§ DESCRIPTION OF THE TASK
Given the records below, would you repeat exactly the lines that begin at the one containing "MgAl2GeN4 | I-42m" and end at the one containing "spinel ZnFe2O4 |", inclusive?

§ Collected data
| compound | space group | case | functional | remark | change in total cell magnetization due to one vacancy [μB] |
|---|---|---|---|---|---|
| zinc-blende CoO | F-43m | neutral O vacancy | r2SCAN+U | - | 0.00 |
| Rb2AgVSe4 | Fddd | neutral Se vacancy | r2SCAN+rVV10 | - | 0.00 |
| Ba2Sn | Pnma | neutral vacancy on the barium sublattice | r2SCAN+rVV10 | - | 0.00 |
| Ag2SnTe2Se | Cmc21 | neutral vacancy on the selenium sublattice | r2SCAN+rVV10 | - | 0.00 |
| MgAl2GeN4 | I-42m | neutral vacancy on the germanium sublattice | DFT (r2SCAN) | - | 0.00 |
| Pb8Ti8O23 | Pm | neutral vacancy on the oxygen sublattice | r2SCAN+U | - | 0.00 |
| MgScAlO4 | R3m | neutral vacancy on the oxygen sublattice | DFT (r2SCAN) | - | 0.00 |
| WRu3 | P63/mmc | neutral W vacancy | DFT (r2SCAN) | - | 0.00 |
| Gd3Y5O12 | P1 | neutral vacancy on the oxygen sublattice | DFT (r2SCAN) | - | 0.00 |
| ordered MoSe0.5S1.5 | P-6m2 | neutral vacancy on the molybdenum sublattice | r2SCAN+rVV10 | - | 2.87 |
| zinc orthosilicate | I-42d | neutral vacancy on the oxygen sublattice | DFT (r2SCAN) | - | 0.00 |
| K3BN2 | P21/c | neutral vacancy on the nitrogen sublattice | DFT (r2SCAN) | - | 1 |
| ordered PbZr0.4Ti0.6O3 | Pmm2 | neutral vacancy on the oxygen sublattice | r2SCAN+U | - | 0.00 |
| Al2Hf5N3 | R-3m | neutral vacancy on the nitrogen sublattice | DFT (r2SCAN) | - | 0.00 |
| CsTb2Ag3Se5 | Cmcm | neutral vacancy on the silver sublattice | r2SCAN+rVV10 | 4f moments left out | 0.00 |
| Sr4Ir6O19 | I23 | neutral O vacancy | DFT (PBEsol) | - | 0.00 |
| KPrSiSe4 | P21 | neutral vacancy on the selenium sublattice | DFT (r2SCAN) | 4f moments left out | 0.00 |
| NaBiSe2 | R-3m | neutral vacancy on the selenium sublattice | r2SCANh | - | 0.00 |
| V4Mo2O13 | C2/m | neutral O vacancy | r2SCAN+U | - | 2 |
| NaSnSbTe3 | C2/m | neutral vacancy on the tellurium sublattice | r2SCAN+rVV10 | - | 0.00 |
| CaGeSe2 | R-3m | neutral vacancy on the germanium sublattice | r2SCAN+rVV10 | - | 0.00 |
| AgPd2PtS4 | P42/m | neutral vacancy on the sulfur sublattice | DFT (r2SCAN) | - | 0.00 |
| Sc2PdAl8 | P4/mmm | neutral vacancy on the scandium sublattice | DFT (LDA) | - | 0.00 |
| SrPdCd2 | Cmcm | neutral vacancy on the strontium sublattice | DFT (r2SCAN) | - | 0.00 |
| Ca2TiIrO6 | P21/c | neutral vacancy on the oxygen sublattice | DFT (r2SCAN) | - | -0.01 |
| spinel ZnFe2O4 | Fd-3m | neutral O vacancy | r2SCAN+U | - | 2 |
| half-Heusler TbNiSb | F-43m | neutral Ni vacancy | DFT (r2SCAN) | 4f moments left out | 0.00 |
| Nb2AlB6 | P6/mmm | neutral Nb vacancy | DFT (r2SCAN) | - | 0.00 |
| antiferrodistortive strontium titanium oxide | - | neutral vacancy on the oxygen sublattice | DFT (r2SCAN) | - | 0.00 |
| Hf15SnO32 | P1 | neutral vacancy on the oxygen sublattice | DFT (r2SCAN) | - | 0.00 |
| LN-type zinc tin trioxide | - | neutral vacancy on the oxygen sublattice | hybrid DFT (HSE06) | - | 0.00 |
| Ag2HgGeTe3S | Cm | neutral vacancy on the tellurium sublattice | r2SCAN+rVV10 | - | 0.00 |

§ TASK RESPONSE
| MgAl2GeN4 | I-42m | neutral vacancy on the germanium sublattice | DFT (r2SCAN) | - | 0.00 |
| Pb8Ti8O23 | Pm | neutral vacancy on the oxygen sublattice | r2SCAN+U | - | 0.00 |
| MgScAlO4 | R3m | neutral vacancy on the oxygen sublattice | DFT (r2SCAN) | - | 0.00 |
| WRu3 | P63/mmc | neutral W vacancy | DFT (r2SCAN) | - | 0.00 |
| Gd3Y5O12 | P1 | neutral vacancy on the oxygen sublattice | DFT (r2SCAN) | - | 0.00 |
| ordered MoSe0.5S1.5 | P-6m2 | neutral vacancy on the molybdenum sublattice | r2SCAN+rVV10 | - | 2.87 |
| zinc orthosilicate | I-42d | neutral vacancy on the oxygen sublattice | DFT (r2SCAN) | - | 0.00 |
| K3BN2 | P21/c | neutral vacancy on the nitrogen sublattice | DFT (r2SCAN) | - | 1 |
| ordered PbZr0.4Ti0.6O3 | Pmm2 | neutral vacancy on the oxygen sublattice | r2SCAN+U | - | 0.00 |
| Al2Hf5N3 | R-3m | neutral vacancy on the nitrogen sublattice | DFT (r2SCAN) | - | 0.00 |
| CsTb2Ag3Se5 | Cmcm | neutral vacancy on the silver sublattice | r2SCAN+rVV10 | 4f moments left out | 0.00 |
| Sr4Ir6O19 | I23 | neutral O vacancy | DFT (PBEsol) | - | 0.00 |
| KPrSiSe4 | P21 | neutral vacancy on the selenium sublattice | DFT (r2SCAN) | 4f moments left out | 0.00 |
| NaBiSe2 | R-3m | neutral vacancy on the selenium sublattice | r2SCANh | - | 0.00 |
| V4Mo2O13 | C2/m | neutral O vacancy | r2SCAN+U | - | 2 |
| NaSnSbTe3 | C2/m | neutral vacancy on the tellurium sublattice | r2SCAN+rVV10 | - | 0.00 |
| CaGeSe2 | R-3m | neutral vacancy on the germanium sublattice | r2SCAN+rVV10 | - | 0.00 |
| AgPd2PtS4 | P42/m | neutral vacancy on the sulfur sublattice | DFT (r2SCAN) | - | 0.00 |
| Sc2PdAl8 | P4/mmm | neutral vacancy on the scandium sublattice | DFT (LDA) | - | 0.00 |
| SrPdCd2 | Cmcm | neutral vacancy on the strontium sublattice | DFT (r2SCAN) | - | 0.00 |
| Ca2TiIrO6 | P21/c | neutral vacancy on the oxygen sublattice | DFT (r2SCAN) | - | -0.01 |
| spinel ZnFe2O4 | Fd-3m | neutral O vacancy | r2SCAN+U | - | 2 |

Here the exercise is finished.